Your instructions: Across the entries below, determine how many lines include the word "estimated". State only the resulting number.

(Data supplied Opens)

{"compound": "Cu(001)/CaCO3(10−14) (calcite structure)", "method": "ML-r²SCAN+rVV10 with HSE06 band edges", "Schottky barrier Φn [eV]": 3.5}
{"compound": "La4 S5 Se10 Ti3 Y2(102) slab", "space_group": "P-1, #2", "method": "ML-r²SCAN+rVV10", "VBM depth below vacuum [eV]": 5.7}
{"compound": "Ge3 In7", "space_group": "Pmma, #51", "method": "ML-r²SCAN", "formation energy from the elements [eV/atom]": 0.1}
{"compound": "amorphous (SiO2)0.889(P2O5)0.061(B2O3)0.05", "method": "ML-r²SCAN+rVV10", "remark": "a learned potential made the glass", "mass density (ρ) [g/cm^3]": 2.2}
{"compound": "Ag1 Ga2 La6", "space_group": "Immm, #71", "method": "ML-r²SCAN", "plasma energy [eV]": 1.6}
{"compound": "F12 Fe1 K2 Na3 Ni2", "space_group": "I-4m2, #119", "method": "ML-r²SCAN+U", "effective mass of electrons [m_0]": 30}
{"compound": "Na3 Sr1", "space_group": "Immm, #71", "method": "ML-r²SCAN", "bulk elastic modulus [GPa]": 9}
{"compound": "Ge1 K8 Na8 O12 Pb1", "space_group": "I-4m2, #119", "system": "chromium substitutional on sodium (Cr_Na)", "method": "ML-HSE", "remark": "further charges may be stable", "(-1/0) level relative to the valence band maximum [eV]": 3.1}
{"compound": "a-ZrO2 covered by Mg3Pb", "method": "ML-r²SCAN", "remark": "a learned potential made the glass; this method failed a lab check", "effective work function [eV]": 3.5}
{"compound": "Al0.625Ga0.375As0.625Sb0.375/In0.5Ga0.5Sb heterojunction, strained to InP (001)", "method": "ML-HSE06 + SOC", "remark": "this method failed a lab check", "barrier height for electrons going from Al0.625Ga0.375As0.625Sb0.375 to In0.5Ga0.5Sb [eV]": -0.3}
{"compound": "Ag6 Ge4 Zn5 Zr15", "space_group": "I4/mmm, #139", "method": "ML-r²SCAN", "shear elastic modulus [GPa]": 47}
{"compound": "Ge2 Mn5", "space_group": "R-3m, #166", "method": "ML-r²SCAN", "plasma energy [eV]": 3.0}
{"compound": "amorphous Si0.8La0.2O1.45N0.3", "method": "ML-r²SCAN", "remark": "a learned potential made the glass", "formation energy per atom [eV/atom]": -2.7}
{"compound": "Ba1 Si2 Te5", "space_group": "Pnma, #62", "system": "tellurium self-interstitial (Te_i)", "method": "ML-HSE", "remark": "further charges may be stable", "(0/+1) level relative to the valence band maximum [eV]": 0.4}
{"compound": "UNI", "space_group": "P4/nmm", "system": "neutral N vacancy, N-rich", "method": "ML-r²SCAN", "energy of formation [eV]": 3.7}
{"compound": "Ta", "space_group": "Pm-3n", "system": "dilute P solute", "method": "ML-r²SCAN", "solution enthalpy referenced to the pure solute element [eV]": -1.1}
{"compound": "amorphous lead gallium hafnium oxide (Pb0.76Ga0.16Hf0.08O1.16)", "method": "ML-r²SCAN+rVV10", "remark": "a learned potential made the glass", "modulus of elasticity [GPa]": 37}
{"compound": "F24 Ge3 Na6 Ni5", "space_group": "Pmn21, #31", "method": "ML-r²SCAN+U", "effective mass of electrons [m_0]": 14}
{"compound": "Fe2 Ga3 La9 S5", "space_group": "P-3m1, #164", "method": "ML-r²SCAN+rVV10", "plasma energy [eV]": 1.7}
{"compound": "amorphous Si0.93Sc0.07O1.38N0.39", "method": "ML-HSE", "remark": "a learned potential made the glass", "estimated band gap Eg including band-tail states [eV]": 4.6}
{"compound": "InGaBr2", "space_group": "Amm2", "method": "ML-r²SCAN", "estimated band gap [eV]": 1.3}
{"compound": "Te solute in Co at 500 K", "method": "ML-r²SCAN", "grain boundary segregation free energy [eV]": -0.9}
{"compound": "amorphous silicon boron sodium oxide (B/(Si+B+Na) = 0.46, Na/(Si+B+Na) = 0.06)", "method": "ML-r²SCAN+rVV10", "remark": "a learned potential made the glass", "formation energy per atom [eV/atom]": -2.8}
{"compound": "Ir3 O20 Th7(112) slab", "space_group": "P-1, #2", "method": "ML-r²SCAN", "surface energy [J m⁻²]": 1.2}
{"compound": "Cr(21-30) slab", "space_group": "P6/mmm, #191", "method": "ML-r²SCAN+D4", "work function Φ [eV]": 4.4}
{"compound": "monolayer InSe in contact with TiN(110)", "method": "ML-r²SCAN+rVV10", "unrelaxed work of separation W_sep [J m⁻²]": 2.4}
{"compound": "a-HfO2 covered by Zr3Sn", "method": "ML-r²SCAN", "remark": "a learned potential made the glass", "unrelaxed work of separation [J m⁻²]": 2.7}
{"compound": "Ga1 O9 V3", "space_group": "C2/c, #15", "system": "oxygen self-interstitial (O_i)", "method": "ML-HSE", "remark": "further charges may be stable", "(0/+1) level relative to the valence band maximum [eV]": 1.9}
{"compound": "Cu(001)/KBr(110) (rock salt structure)", "method": "ML-r²SCAN+rVV10", "remark": "this method failed a lab check", "reversible work per unit area to separate the interface into two free surfaces [J m⁻²]": 0.5}
{"compound": "Ge/Si0.125Ge0.875 on AlP(001)", "method": "ML-HSE06 + SOC", "remark": "this method failed a lab check", "barrier height for holes going from Ge to Si0.125Ge0.875 [eV]": 0.1}
{"compound": "interface between LaPt2 and GaSb(110)", "method": "ML-r²SCAN", "interface energy per unit area [J m⁻²]": 0.1}
{"compound": "β-ZrF4(010) slab", "method": "ML-r²SCAN", "surface energy [J m⁻²]": 0.4}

(Data supplied Closes)

Written solution: 2